Below are the entries. Transcribe exactly the lines from the one with "B 1.65 9.807 2.607" through the one with "B 3.28 1.757 8.007", ends included, and leave out all others.

** Opening Information supplied block **

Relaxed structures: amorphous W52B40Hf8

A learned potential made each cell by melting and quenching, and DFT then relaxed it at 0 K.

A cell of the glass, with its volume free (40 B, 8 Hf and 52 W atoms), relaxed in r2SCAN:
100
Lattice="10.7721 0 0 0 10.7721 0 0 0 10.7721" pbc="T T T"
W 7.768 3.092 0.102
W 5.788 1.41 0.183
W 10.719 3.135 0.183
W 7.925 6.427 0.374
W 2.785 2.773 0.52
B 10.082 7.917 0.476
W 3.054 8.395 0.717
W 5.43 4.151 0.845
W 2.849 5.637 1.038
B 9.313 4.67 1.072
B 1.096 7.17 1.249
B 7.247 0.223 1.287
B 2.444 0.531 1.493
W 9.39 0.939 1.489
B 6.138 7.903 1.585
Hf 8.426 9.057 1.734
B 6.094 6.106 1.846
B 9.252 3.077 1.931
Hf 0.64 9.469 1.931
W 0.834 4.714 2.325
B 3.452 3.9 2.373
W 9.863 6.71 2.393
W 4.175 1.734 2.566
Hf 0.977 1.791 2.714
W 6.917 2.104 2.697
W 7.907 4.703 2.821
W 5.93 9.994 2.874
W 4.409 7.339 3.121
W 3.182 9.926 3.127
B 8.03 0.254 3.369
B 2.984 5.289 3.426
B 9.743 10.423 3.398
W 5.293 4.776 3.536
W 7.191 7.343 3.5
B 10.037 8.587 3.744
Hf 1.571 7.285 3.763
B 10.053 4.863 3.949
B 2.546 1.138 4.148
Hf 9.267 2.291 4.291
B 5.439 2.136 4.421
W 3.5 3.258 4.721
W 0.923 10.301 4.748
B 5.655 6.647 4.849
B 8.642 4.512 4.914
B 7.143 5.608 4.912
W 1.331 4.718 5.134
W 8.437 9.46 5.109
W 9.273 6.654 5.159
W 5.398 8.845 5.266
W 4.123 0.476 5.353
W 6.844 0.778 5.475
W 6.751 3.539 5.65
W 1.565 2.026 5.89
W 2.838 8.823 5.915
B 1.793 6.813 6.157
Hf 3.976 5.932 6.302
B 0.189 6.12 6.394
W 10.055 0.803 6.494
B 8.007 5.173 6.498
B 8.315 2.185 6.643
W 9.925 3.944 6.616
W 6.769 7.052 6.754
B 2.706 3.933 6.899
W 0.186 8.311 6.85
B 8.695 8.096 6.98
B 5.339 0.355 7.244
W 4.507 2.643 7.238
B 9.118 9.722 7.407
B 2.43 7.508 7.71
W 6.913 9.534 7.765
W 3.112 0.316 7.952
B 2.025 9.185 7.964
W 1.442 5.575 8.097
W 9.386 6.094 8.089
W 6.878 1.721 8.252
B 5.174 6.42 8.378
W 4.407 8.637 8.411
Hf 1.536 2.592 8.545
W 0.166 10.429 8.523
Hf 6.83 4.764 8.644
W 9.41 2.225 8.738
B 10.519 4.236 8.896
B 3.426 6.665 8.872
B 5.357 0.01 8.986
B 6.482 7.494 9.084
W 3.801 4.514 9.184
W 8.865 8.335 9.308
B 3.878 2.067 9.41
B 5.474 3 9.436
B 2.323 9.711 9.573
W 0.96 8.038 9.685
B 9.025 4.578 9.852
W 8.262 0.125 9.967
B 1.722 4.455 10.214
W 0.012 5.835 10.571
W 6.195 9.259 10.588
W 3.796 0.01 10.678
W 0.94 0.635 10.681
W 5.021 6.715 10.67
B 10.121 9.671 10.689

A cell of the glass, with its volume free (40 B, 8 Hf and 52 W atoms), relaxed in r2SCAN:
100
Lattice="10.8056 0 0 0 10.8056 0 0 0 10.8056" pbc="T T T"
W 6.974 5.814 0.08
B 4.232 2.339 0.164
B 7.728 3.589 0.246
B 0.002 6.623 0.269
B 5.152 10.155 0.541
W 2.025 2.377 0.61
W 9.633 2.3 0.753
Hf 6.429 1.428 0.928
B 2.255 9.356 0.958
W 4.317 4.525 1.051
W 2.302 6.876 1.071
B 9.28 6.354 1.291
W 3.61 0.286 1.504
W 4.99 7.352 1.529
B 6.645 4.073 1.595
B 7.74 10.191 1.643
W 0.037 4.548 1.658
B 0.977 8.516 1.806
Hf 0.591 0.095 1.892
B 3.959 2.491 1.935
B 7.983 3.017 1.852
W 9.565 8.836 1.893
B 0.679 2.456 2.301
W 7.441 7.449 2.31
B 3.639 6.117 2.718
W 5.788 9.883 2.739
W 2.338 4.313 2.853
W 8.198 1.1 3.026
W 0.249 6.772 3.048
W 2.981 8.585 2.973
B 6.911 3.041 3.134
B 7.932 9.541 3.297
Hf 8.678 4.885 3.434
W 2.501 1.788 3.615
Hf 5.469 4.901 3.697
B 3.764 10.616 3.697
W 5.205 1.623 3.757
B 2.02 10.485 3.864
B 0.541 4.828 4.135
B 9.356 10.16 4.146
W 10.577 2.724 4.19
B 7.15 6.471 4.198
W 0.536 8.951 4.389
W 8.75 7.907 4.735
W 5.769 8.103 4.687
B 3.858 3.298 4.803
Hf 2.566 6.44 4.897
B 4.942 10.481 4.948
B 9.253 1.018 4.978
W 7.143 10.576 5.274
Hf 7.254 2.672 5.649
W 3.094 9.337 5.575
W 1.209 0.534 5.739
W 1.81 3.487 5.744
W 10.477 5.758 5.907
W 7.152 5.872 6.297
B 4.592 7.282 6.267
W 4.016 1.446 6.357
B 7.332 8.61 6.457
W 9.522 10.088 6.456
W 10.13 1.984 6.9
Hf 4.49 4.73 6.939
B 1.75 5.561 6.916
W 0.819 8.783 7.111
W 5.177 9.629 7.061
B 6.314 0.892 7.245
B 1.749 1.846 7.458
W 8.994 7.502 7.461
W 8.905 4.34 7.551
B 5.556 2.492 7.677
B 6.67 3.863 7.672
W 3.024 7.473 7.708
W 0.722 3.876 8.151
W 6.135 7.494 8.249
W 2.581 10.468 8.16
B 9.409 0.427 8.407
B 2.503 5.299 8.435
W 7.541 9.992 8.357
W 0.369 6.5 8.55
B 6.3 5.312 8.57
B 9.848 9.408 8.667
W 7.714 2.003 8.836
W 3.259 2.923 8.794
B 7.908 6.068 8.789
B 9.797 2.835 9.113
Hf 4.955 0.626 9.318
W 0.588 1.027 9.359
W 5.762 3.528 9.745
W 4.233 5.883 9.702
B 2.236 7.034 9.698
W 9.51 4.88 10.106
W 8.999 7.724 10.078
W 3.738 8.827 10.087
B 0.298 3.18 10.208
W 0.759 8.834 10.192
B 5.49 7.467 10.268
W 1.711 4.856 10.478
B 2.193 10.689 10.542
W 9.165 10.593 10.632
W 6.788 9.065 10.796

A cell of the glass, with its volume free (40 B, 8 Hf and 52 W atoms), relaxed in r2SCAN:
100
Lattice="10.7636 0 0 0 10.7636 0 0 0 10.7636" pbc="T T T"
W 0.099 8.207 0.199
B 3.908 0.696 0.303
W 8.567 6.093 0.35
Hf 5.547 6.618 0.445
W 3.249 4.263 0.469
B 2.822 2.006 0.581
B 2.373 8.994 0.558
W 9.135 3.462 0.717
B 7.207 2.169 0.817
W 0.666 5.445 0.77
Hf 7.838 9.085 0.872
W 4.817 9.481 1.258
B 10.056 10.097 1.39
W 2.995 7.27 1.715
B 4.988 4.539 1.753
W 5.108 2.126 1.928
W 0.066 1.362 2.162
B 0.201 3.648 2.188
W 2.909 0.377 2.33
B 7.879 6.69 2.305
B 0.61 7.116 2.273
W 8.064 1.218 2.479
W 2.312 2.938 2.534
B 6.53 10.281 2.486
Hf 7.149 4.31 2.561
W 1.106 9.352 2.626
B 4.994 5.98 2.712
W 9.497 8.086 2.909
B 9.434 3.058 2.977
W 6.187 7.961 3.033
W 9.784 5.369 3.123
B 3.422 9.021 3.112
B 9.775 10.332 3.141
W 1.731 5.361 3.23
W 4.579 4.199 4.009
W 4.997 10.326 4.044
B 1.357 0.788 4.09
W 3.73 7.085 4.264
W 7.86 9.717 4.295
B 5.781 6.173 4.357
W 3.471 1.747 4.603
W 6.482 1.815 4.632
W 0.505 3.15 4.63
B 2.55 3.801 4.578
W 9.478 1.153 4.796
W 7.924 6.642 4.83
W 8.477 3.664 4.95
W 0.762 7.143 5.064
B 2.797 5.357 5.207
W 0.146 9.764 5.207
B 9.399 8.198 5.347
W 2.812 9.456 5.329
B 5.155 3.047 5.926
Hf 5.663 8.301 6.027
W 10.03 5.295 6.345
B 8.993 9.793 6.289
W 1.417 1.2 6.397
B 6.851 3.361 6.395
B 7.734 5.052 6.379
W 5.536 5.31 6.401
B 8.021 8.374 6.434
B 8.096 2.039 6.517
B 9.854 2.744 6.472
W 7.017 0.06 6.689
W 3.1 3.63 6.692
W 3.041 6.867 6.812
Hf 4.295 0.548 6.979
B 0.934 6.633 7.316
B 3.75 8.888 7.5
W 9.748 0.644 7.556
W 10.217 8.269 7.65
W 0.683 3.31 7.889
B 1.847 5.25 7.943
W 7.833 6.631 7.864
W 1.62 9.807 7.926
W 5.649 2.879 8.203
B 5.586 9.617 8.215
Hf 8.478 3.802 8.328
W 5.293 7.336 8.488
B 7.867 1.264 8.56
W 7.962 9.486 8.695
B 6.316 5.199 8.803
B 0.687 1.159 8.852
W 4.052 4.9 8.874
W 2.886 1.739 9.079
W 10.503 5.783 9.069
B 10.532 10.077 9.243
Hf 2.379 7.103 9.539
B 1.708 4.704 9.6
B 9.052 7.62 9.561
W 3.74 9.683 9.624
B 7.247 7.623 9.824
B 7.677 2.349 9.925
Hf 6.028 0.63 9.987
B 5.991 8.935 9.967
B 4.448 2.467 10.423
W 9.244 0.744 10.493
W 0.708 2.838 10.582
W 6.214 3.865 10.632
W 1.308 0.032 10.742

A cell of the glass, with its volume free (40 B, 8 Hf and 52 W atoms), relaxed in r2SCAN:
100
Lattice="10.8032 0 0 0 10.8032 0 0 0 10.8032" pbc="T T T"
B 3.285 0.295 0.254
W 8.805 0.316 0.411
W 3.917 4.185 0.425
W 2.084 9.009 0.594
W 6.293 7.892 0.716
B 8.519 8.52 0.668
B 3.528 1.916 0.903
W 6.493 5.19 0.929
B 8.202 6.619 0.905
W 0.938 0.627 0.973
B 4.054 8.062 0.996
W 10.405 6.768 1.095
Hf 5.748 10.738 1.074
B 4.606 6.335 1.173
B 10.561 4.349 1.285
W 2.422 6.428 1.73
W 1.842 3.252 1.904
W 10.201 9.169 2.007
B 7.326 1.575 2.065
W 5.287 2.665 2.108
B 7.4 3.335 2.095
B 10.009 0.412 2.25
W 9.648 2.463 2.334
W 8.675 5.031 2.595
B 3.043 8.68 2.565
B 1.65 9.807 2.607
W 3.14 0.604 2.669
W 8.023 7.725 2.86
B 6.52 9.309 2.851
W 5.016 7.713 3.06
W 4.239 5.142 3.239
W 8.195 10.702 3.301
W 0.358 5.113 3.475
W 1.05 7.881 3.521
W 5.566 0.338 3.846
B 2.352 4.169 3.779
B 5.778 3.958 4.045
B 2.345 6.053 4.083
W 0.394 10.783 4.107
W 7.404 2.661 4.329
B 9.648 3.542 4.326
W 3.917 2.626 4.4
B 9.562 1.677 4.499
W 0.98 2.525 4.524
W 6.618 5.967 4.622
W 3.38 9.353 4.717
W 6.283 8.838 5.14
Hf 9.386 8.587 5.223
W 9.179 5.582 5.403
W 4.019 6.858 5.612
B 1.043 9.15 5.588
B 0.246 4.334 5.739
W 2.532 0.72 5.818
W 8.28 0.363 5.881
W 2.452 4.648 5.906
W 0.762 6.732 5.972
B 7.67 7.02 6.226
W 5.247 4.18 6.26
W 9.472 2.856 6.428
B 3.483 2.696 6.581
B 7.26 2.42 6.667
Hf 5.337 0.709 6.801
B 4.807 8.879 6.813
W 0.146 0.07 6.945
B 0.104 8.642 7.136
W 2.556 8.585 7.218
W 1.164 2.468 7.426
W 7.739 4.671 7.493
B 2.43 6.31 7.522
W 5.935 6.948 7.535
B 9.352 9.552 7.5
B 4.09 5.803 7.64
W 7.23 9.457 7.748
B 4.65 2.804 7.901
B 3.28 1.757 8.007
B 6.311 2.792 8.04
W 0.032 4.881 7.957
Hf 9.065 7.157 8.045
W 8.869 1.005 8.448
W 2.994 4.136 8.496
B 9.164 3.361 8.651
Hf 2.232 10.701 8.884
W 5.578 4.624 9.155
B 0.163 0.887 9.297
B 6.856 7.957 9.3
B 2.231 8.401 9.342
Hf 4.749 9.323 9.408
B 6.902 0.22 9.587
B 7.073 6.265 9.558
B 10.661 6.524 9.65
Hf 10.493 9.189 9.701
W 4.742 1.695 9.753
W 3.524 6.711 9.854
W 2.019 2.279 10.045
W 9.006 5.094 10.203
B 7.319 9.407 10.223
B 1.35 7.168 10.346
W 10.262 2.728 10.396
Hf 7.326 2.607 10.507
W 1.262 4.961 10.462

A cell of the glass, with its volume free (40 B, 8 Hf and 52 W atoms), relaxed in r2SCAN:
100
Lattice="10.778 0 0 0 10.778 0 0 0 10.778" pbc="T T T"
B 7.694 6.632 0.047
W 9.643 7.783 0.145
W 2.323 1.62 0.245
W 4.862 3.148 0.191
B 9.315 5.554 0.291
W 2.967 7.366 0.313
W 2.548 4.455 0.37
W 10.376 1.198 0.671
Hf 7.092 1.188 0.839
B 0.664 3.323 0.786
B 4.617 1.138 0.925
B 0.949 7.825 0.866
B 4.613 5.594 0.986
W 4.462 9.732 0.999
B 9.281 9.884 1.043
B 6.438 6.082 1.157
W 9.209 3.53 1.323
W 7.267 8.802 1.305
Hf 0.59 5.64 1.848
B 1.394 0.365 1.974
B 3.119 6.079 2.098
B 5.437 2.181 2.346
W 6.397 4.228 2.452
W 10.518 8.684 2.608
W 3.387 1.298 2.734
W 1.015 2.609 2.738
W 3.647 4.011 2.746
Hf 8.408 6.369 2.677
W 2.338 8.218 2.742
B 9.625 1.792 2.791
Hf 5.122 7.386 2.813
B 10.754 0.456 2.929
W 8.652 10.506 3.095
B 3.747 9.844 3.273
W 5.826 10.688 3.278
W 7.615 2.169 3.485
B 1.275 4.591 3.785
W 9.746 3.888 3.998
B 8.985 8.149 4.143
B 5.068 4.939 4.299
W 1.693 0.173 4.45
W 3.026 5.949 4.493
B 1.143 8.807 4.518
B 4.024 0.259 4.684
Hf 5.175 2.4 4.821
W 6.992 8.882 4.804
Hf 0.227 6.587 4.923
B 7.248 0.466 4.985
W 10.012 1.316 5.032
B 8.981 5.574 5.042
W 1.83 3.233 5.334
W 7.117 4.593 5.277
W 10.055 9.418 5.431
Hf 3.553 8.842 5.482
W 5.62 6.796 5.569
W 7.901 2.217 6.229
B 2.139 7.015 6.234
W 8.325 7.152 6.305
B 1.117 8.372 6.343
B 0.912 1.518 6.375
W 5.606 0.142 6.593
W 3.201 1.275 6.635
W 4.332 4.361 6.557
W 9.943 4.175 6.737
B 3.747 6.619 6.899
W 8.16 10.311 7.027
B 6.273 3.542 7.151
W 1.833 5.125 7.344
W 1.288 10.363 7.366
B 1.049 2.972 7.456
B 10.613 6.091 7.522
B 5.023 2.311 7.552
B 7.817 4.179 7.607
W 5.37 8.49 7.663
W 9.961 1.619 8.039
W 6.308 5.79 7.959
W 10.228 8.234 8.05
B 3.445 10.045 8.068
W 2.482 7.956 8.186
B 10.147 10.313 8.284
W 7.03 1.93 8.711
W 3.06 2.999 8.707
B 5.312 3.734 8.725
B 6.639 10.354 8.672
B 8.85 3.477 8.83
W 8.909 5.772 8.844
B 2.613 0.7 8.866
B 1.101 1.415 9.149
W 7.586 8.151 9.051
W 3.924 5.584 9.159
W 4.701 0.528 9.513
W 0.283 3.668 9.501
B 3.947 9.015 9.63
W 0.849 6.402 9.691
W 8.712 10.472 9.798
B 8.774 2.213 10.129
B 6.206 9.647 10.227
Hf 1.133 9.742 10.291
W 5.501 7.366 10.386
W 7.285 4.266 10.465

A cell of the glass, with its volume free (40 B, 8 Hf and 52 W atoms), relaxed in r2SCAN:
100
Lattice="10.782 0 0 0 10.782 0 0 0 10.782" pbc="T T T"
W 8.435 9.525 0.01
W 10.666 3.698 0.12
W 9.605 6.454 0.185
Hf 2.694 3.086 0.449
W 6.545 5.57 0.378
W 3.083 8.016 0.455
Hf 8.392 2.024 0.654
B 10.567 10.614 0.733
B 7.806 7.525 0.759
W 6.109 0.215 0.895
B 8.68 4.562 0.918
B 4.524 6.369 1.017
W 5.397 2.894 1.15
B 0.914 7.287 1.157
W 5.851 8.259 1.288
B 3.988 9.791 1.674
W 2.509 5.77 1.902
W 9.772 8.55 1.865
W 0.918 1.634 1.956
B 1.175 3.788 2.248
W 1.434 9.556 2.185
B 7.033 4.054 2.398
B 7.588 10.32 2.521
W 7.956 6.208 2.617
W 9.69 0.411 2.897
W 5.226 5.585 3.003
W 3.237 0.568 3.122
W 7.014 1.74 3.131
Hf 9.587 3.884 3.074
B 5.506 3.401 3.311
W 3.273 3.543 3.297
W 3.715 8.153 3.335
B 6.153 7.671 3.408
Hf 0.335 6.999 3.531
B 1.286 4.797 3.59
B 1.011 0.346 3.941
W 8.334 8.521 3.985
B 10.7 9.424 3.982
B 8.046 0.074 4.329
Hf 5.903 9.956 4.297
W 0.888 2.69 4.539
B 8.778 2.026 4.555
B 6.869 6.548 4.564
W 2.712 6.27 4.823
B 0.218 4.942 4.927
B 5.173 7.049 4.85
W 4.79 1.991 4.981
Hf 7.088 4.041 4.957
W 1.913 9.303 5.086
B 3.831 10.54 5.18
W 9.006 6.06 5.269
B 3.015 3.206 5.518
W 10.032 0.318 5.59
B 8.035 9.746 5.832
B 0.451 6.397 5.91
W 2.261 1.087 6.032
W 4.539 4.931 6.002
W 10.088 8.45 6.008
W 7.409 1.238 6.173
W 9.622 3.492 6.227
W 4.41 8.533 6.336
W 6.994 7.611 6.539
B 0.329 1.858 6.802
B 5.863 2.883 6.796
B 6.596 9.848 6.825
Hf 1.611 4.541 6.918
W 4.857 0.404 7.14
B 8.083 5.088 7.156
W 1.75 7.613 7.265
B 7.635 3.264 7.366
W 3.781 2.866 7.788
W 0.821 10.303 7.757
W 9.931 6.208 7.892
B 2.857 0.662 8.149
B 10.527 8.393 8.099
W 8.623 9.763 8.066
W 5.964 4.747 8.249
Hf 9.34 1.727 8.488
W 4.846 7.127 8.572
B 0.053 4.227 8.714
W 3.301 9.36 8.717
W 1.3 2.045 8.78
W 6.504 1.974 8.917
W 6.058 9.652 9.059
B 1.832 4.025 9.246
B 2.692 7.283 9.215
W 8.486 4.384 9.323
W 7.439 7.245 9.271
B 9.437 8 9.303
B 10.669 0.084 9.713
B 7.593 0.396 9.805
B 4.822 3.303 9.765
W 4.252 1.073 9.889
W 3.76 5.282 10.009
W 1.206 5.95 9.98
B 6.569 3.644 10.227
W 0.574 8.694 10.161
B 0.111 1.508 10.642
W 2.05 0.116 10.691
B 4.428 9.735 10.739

** Closing Information supplied block **

* [Answer]:
B 1.65 9.807 2.607
W 3.14 0.604 2.669
W 8.023 7.725 2.86
B 6.52 9.309 2.851
W 5.016 7.713 3.06
W 4.239 5.142 3.239
W 8.195 10.702 3.301
W 0.358 5.113 3.475
W 1.05 7.881 3.521
W 5.566 0.338 3.846
B 2.352 4.169 3.779
B 5.778 3.958 4.045
B 2.345 6.053 4.083
W 0.394 10.783 4.107
W 7.404 2.661 4.329
B 9.648 3.542 4.326
W 3.917 2.626 4.4
B 9.562 1.677 4.499
W 0.98 2.525 4.524
W 6.618 5.967 4.622
W 3.38 9.353 4.717
W 6.283 8.838 5.14
Hf 9.386 8.587 5.223
W 9.179 5.582 5.403
W 4.019 6.858 5.612
B 1.043 9.15 5.588
B 0.246 4.334 5.739
W 2.532 0.72 5.818
W 8.28 0.363 5.881
W 2.452 4.648 5.906
W 0.762 6.732 5.972
B 7.67 7.02 6.226
W 5.247 4.18 6.26
W 9.472 2.856 6.428
B 3.483 2.696 6.581
B 7.26 2.42 6.667
Hf 5.337 0.709 6.801
B 4.807 8.879 6.813
W 0.146 0.07 6.945
B 0.104 8.642 7.136
W 2.556 8.585 7.218
W 1.164 2.468 7.426
W 7.739 4.671 7.493
B 2.43 6.31 7.522
W 5.935 6.948 7.535
B 9.352 9.552 7.5
B 4.09 5.803 7.64
W 7.23 9.457 7.748
B 4.65 2.804 7.901
B 3.28 1.757 8.007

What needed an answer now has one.